● **ACTIVITY**
In the entries below, every line that contains "neodymium" must be located and copied.
____________________
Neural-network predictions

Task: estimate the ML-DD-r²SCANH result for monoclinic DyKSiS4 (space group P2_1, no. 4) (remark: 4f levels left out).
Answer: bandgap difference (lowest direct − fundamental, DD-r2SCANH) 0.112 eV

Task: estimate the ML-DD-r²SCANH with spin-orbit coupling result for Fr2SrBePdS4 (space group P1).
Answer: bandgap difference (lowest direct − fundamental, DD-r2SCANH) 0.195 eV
____________________
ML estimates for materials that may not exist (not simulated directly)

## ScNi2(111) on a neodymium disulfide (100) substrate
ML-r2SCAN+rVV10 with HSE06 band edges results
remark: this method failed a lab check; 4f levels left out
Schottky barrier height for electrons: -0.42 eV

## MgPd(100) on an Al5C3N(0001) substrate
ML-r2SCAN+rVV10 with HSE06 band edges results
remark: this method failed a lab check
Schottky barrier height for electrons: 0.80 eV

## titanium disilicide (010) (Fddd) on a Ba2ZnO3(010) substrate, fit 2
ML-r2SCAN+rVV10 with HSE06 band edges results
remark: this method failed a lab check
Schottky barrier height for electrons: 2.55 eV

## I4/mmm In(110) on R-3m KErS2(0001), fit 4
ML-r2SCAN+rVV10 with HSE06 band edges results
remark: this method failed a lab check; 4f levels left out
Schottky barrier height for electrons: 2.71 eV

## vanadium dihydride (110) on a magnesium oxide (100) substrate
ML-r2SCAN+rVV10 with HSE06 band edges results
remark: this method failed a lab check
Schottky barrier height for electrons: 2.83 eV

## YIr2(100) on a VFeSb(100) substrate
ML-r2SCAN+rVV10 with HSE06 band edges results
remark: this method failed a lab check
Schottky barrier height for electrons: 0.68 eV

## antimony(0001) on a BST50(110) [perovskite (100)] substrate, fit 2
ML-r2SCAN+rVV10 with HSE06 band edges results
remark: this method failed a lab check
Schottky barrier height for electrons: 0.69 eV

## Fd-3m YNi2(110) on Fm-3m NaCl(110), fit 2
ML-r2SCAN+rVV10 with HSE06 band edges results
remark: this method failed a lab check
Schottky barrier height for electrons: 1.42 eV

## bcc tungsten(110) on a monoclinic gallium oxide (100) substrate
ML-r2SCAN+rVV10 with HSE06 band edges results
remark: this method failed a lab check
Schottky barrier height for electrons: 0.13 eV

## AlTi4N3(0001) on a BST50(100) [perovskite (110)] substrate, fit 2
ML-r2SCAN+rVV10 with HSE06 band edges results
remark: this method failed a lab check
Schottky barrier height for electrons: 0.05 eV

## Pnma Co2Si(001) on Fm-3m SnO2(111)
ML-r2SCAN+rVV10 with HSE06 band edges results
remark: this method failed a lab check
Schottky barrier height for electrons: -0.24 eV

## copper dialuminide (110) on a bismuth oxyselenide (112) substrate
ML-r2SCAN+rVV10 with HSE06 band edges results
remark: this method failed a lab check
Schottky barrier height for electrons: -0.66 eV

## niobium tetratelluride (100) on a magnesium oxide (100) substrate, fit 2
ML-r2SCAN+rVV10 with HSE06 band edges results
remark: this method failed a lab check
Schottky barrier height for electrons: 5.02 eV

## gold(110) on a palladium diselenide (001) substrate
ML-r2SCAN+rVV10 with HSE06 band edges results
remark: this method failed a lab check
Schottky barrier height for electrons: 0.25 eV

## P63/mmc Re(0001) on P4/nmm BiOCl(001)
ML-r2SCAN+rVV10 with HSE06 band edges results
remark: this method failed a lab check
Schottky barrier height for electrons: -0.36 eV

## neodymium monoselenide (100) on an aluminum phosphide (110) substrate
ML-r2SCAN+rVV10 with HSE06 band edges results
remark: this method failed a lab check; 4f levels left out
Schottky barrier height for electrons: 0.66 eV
____________________
● **TASK RESULT**
## ScNi2(111) on a neodymium disulfide (100) substrate
## neodymium monoselenide (100) on an aluminum phosphide (110) substrate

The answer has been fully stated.